TASK TO COMPLETE: A line below contains "ML-HSE06 predicts that", and a later one contains "gap of 4.2 eV.". Repeat both, with every line between them, exactly.

DATA:
ML-GW (G0W0 from r2SCAN) predicts that Sr$_{2}$Sn [Pnma, no. 62] has an estimated band gap of 0.8 eV.
ML-HSE06 predicts that CaCdF$_{4}$ [I4$_{1}$/amd, no. 141] has an estimated band gap of 6.6 eV.
ML-GW (G0W0 from r2SCAN) predicts that C$_{8}$H$_{5}$FeNO$_{2}$S [P$\bar{1}$, no. 2] has an estimated band gap of 4.2 eV.
ML-HSE06 gives AgTaO$_{2}$(SO$_{3}$) [Pbcm, no. 57] an estimated band gap of 3.5 eV.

THE ANSWER:
ML-HSE06 predicts that CaCdF$_{4}$ [I4$_{1}$/amd, no. 141] has an estimated band gap of 6.6 eV.
ML-GW (G0W0 from r2SCAN) predicts that C$_{8}$H$_{5}$FeNO$_{2}$S [P$\bar{1}$, no. 2] has an estimated band gap of 4.2 eV.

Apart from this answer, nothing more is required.